EXERCISE AIM – Reproduce, with no changes, the line that contains "We ran GGA-PBEsol" and all the lines that come after it in the records.

[Collected data entries]
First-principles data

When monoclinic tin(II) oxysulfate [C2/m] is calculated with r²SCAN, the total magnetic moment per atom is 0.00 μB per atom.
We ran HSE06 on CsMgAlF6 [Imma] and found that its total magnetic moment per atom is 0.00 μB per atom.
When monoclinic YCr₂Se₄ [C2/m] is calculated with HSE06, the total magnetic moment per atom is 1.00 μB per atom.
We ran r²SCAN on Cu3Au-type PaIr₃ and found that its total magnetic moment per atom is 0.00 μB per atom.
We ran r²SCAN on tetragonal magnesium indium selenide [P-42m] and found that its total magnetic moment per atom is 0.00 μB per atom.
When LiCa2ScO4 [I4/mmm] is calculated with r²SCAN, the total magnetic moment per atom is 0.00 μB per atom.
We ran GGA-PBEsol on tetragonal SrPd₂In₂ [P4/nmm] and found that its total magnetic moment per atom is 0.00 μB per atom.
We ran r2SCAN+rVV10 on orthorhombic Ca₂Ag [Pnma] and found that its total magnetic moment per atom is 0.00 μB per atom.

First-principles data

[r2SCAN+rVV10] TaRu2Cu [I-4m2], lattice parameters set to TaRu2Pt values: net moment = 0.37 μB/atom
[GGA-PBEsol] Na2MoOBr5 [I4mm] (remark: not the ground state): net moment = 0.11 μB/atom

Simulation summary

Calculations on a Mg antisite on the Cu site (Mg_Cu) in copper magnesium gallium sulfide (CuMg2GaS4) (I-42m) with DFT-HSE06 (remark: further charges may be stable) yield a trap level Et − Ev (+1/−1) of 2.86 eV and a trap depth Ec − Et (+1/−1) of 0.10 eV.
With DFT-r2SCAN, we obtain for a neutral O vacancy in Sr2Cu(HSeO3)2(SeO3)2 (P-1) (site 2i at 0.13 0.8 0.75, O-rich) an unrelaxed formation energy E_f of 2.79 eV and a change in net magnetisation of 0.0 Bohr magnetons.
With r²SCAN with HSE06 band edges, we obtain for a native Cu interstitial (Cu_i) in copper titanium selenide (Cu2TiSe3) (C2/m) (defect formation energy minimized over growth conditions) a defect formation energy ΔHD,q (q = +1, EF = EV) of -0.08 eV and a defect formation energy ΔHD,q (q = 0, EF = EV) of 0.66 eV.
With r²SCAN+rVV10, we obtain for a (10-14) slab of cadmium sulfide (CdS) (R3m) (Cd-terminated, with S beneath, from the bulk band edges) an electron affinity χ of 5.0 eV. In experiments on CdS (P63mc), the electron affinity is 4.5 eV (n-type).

WRITTEN RESPONSE –
We ran GGA-PBEsol on tetragonal SrPd₂In₂ [P4/nmm] and found that its total magnetic moment per atom is 0.00 μB per atom.
We ran r2SCAN+rVV10 on orthorhombic Ca₂Ag [Pnma] and found that its total magnetic moment per atom is 0.00 μB per atom.

First-principles data

[r2SCAN+rVV10] TaRu2Cu [I-4m2], lattice parameters set to TaRu2Pt values: net moment = 0.37 μB/atom
[GGA-PBEsol] Na2MoOBr5 [I4mm] (remark: not the ground state): net moment = 0.11 μB/atom

Simulation summary

Calculations on a Mg antisite on the Cu site (Mg_Cu) in copper magnesium gallium sulfide (CuMg2GaS4) (I-42m) with DFT-HSE06 (remark: further charges may be stable) yield a trap level Et − Ev (+1/−1) of 2.86 eV and a trap depth Ec − Et (+1/−1) of 0.10 eV.
With DFT-r2SCAN, we obtain for a neutral O vacancy in Sr2Cu(HSeO3)2(SeO3)2 (P-1) (site 2i at 0.13 0.8 0.75, O-rich) an unrelaxed formation energy E_f of 2.79 eV and a change in net magnetisation of 0.0 Bohr magnetons.
With r²SCAN with HSE06 band edges, we obtain for a native Cu interstitial (Cu_i) in copper titanium selenide (Cu2TiSe3) (C2/m) (defect formation energy minimized over growth conditions) a defect formation energy ΔHD,q (q = +1, EF = EV) of -0.08 eV and a defect formation energy ΔHD,q (q = 0, EF = EV) of 0.66 eV.
With r²SCAN+rVV10, we obtain for a (10-14) slab of cadmium sulfide (CdS) (R3m) (Cd-terminated, with S beneath, from the bulk band edges) an electron affinity χ of 5.0 eV. In experiments on CdS (P63mc), the electron affinity is 4.5 eV (n-type).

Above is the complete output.